EXERCISE OBJECTIVE
Nothing but the lines from the one containing "Formula & Symmetry" through the one containing "14.0 Å³ per atom & - \\", both included, should be given again, each exactly as written below.

INFORMATION SUPPLIED
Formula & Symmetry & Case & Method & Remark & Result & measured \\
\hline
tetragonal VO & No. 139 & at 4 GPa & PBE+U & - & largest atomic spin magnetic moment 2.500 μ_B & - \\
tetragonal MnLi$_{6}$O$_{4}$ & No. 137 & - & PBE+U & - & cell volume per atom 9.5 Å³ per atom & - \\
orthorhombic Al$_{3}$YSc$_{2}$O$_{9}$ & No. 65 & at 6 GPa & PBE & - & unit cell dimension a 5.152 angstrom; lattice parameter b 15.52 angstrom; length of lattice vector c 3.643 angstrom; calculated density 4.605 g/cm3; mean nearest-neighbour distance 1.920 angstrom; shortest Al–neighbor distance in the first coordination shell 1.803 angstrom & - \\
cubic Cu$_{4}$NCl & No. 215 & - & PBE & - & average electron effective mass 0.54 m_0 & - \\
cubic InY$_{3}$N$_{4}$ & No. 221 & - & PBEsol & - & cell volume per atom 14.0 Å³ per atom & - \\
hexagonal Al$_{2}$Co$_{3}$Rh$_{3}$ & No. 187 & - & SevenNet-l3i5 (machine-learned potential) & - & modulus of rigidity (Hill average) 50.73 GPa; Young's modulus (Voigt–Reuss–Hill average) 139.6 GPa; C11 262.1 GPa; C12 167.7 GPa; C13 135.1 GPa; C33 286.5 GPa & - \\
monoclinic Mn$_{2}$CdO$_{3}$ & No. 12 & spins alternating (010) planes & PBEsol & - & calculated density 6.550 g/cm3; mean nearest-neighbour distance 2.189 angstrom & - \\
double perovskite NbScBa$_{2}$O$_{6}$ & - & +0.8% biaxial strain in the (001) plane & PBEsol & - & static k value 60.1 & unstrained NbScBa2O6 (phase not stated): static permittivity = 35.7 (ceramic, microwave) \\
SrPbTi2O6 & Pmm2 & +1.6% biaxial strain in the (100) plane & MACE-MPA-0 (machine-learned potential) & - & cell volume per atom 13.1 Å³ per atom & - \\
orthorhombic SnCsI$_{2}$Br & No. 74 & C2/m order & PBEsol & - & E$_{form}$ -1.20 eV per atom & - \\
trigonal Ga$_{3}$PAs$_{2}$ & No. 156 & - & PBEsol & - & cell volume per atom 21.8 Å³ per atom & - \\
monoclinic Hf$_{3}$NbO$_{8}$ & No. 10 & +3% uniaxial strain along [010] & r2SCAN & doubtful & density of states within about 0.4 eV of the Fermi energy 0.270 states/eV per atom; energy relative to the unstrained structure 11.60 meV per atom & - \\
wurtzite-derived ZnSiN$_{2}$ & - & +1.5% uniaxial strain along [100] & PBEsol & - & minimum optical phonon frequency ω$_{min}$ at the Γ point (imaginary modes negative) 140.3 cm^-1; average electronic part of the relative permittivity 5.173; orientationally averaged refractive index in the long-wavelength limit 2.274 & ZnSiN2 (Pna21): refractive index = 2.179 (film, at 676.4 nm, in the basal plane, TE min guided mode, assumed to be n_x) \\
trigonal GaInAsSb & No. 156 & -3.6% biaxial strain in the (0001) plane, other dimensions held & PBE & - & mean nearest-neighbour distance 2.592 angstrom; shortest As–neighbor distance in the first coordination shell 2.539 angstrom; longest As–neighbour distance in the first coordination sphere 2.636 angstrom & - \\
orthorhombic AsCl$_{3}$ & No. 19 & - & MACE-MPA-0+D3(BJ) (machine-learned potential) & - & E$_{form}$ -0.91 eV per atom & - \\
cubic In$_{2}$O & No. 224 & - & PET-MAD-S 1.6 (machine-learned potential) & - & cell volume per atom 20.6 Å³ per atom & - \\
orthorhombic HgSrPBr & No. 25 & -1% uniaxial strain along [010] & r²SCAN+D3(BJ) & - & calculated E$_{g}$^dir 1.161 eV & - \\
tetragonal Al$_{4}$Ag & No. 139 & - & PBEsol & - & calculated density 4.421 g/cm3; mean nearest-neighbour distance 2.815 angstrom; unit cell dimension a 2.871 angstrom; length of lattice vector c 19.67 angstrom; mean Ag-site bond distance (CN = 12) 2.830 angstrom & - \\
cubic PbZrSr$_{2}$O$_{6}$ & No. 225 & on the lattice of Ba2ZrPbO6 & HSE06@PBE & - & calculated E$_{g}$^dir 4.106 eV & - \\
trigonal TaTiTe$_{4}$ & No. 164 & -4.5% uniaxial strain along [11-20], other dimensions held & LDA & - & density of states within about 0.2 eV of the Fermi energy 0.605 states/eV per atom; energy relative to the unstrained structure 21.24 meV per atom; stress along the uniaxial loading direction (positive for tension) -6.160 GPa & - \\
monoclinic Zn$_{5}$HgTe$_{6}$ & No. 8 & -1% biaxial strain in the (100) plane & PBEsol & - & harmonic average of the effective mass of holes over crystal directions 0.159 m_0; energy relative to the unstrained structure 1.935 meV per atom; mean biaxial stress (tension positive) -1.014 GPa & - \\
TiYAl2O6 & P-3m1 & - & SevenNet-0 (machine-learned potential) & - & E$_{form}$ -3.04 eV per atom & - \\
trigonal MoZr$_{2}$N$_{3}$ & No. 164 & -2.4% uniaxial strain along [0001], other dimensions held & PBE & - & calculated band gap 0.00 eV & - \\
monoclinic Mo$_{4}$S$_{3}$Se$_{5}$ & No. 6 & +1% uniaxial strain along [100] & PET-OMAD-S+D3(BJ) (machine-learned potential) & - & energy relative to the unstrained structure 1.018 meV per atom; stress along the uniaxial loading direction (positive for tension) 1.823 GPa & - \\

--

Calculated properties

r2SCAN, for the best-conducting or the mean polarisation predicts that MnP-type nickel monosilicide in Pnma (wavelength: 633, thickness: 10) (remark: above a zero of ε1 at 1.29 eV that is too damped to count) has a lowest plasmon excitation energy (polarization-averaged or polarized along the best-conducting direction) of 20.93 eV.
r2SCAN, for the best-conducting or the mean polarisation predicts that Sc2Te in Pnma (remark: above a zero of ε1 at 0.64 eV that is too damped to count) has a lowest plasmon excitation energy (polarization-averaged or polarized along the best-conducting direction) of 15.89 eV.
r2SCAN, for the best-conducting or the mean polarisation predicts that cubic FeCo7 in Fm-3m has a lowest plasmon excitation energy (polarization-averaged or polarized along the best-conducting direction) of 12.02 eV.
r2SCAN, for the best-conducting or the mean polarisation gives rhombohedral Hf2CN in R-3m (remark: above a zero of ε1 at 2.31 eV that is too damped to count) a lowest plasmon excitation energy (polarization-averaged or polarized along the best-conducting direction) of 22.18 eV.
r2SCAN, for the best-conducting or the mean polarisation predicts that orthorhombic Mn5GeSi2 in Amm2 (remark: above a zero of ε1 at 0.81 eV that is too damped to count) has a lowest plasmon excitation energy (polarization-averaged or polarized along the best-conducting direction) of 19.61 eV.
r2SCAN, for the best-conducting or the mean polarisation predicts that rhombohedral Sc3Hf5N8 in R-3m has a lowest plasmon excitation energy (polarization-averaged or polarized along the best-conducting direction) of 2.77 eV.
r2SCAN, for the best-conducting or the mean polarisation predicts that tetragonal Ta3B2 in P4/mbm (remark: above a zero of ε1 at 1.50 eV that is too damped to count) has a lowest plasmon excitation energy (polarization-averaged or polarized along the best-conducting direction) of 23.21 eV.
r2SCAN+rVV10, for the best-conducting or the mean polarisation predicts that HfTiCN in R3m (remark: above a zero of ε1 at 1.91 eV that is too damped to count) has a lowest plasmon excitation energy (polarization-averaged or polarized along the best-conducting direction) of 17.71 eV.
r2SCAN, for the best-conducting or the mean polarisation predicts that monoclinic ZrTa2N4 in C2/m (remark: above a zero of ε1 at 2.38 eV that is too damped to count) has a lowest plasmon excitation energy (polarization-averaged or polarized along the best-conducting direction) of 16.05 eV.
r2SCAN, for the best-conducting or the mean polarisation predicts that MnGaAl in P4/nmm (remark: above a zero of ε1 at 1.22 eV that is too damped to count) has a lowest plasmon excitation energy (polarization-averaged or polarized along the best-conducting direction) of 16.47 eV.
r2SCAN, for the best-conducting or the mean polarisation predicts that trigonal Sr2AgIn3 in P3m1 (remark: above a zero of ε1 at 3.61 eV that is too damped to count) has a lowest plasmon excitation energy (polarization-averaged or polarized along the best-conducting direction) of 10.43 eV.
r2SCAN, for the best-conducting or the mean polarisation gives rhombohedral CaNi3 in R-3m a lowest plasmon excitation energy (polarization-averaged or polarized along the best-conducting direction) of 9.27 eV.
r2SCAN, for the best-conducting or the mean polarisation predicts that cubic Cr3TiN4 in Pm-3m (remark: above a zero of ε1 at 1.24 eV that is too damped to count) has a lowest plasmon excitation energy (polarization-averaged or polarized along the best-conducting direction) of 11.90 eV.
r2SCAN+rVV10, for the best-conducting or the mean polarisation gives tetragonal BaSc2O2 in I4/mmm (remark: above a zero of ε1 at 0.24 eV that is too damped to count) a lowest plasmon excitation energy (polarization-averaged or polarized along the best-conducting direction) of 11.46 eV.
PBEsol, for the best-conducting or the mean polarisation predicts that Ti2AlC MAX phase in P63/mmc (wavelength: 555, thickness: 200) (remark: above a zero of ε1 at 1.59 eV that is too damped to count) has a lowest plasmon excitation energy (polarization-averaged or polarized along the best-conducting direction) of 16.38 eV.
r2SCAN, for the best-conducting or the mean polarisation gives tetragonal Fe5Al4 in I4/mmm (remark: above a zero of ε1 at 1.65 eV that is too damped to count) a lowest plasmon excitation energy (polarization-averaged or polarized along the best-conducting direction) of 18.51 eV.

--

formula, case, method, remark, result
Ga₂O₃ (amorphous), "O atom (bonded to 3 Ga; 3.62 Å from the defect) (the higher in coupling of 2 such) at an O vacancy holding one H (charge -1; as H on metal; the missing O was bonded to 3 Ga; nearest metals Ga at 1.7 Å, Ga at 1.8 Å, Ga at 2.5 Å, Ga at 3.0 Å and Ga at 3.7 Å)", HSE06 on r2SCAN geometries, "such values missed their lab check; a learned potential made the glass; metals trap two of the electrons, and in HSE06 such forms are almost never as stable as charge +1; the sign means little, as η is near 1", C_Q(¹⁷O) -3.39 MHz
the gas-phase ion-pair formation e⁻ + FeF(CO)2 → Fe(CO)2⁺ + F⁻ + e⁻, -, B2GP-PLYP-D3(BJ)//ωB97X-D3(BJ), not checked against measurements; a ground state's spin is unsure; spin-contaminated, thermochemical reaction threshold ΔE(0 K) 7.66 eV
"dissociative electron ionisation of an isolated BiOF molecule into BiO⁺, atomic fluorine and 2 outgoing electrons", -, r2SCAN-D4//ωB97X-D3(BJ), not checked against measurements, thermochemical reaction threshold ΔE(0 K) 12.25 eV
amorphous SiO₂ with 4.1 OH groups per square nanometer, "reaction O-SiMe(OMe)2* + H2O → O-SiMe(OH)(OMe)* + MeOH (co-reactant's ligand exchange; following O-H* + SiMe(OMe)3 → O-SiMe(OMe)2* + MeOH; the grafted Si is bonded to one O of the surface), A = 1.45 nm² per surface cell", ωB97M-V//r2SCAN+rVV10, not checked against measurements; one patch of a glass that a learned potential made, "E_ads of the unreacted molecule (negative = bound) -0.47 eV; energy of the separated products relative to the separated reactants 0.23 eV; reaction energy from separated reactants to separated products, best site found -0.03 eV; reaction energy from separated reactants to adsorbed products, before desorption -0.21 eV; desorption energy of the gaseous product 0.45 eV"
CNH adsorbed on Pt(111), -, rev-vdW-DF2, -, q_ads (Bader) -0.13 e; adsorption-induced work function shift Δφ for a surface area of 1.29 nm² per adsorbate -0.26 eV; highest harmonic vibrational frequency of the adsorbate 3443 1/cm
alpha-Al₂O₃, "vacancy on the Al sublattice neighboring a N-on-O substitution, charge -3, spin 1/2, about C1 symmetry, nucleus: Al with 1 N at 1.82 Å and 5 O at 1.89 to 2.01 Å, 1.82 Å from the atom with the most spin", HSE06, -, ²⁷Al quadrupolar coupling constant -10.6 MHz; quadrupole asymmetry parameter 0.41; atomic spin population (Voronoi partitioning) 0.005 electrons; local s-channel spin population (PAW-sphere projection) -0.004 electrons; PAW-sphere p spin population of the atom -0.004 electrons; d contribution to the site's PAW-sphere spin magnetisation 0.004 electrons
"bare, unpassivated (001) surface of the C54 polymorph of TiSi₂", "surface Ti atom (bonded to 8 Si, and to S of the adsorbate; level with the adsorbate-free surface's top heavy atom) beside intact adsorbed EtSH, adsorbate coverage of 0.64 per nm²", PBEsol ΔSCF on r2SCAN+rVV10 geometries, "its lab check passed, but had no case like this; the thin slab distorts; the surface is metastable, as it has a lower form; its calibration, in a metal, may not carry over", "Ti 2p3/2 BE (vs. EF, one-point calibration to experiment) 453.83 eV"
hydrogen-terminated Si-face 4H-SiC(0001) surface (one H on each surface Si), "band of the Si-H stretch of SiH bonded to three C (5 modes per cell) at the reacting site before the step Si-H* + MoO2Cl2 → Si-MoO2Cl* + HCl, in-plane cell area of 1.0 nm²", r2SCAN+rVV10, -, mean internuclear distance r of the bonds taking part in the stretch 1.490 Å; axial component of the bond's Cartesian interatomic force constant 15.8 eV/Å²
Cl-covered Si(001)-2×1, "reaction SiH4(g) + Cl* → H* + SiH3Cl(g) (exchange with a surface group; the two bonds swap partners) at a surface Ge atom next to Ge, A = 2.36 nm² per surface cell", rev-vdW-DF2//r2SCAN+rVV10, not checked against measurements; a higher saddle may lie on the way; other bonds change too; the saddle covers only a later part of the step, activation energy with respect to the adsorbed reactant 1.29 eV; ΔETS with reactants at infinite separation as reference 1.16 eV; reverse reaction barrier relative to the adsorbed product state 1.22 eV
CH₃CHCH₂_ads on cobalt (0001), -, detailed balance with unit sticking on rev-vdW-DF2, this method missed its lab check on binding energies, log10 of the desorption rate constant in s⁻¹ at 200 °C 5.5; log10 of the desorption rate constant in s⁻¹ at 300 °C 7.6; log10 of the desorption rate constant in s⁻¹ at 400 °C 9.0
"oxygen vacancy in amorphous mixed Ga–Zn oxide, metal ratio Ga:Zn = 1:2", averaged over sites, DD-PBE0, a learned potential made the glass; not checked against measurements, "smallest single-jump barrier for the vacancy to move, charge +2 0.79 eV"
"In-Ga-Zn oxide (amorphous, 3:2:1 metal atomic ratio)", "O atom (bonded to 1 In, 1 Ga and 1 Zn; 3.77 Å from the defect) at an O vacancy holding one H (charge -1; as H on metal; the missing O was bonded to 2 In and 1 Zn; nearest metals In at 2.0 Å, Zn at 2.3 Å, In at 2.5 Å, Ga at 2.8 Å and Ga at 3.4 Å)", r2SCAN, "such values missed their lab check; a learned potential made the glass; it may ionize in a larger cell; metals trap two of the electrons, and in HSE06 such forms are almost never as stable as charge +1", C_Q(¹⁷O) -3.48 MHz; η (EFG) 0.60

FINISHED EXERCISE
Formula & Symmetry & Case & Method & Remark & Result & measured \\
\hline
tetragonal VO & No. 139 & at 4 GPa & PBE+U & - & largest atomic spin magnetic moment 2.500 μ_B & - \\
tetragonal MnLi$_{6}$O$_{4}$ & No. 137 & - & PBE+U & - & cell volume per atom 9.5 Å³ per atom & - \\
orthorhombic Al$_{3}$YSc$_{2}$O$_{9}$ & No. 65 & at 6 GPa & PBE & - & unit cell dimension a 5.152 angstrom; lattice parameter b 15.52 angstrom; length of lattice vector c 3.643 angstrom; calculated density 4.605 g/cm3; mean nearest-neighbour distance 1.920 angstrom; shortest Al–neighbor distance in the first coordination shell 1.803 angstrom & - \\
cubic Cu$_{4}$NCl & No. 215 & - & PBE & - & average electron effective mass 0.54 m_0 & - \\
cubic InY$_{3}$N$_{4}$ & No. 221 & - & PBEsol & - & cell volume per atom 14.0 Å³ per atom & - \\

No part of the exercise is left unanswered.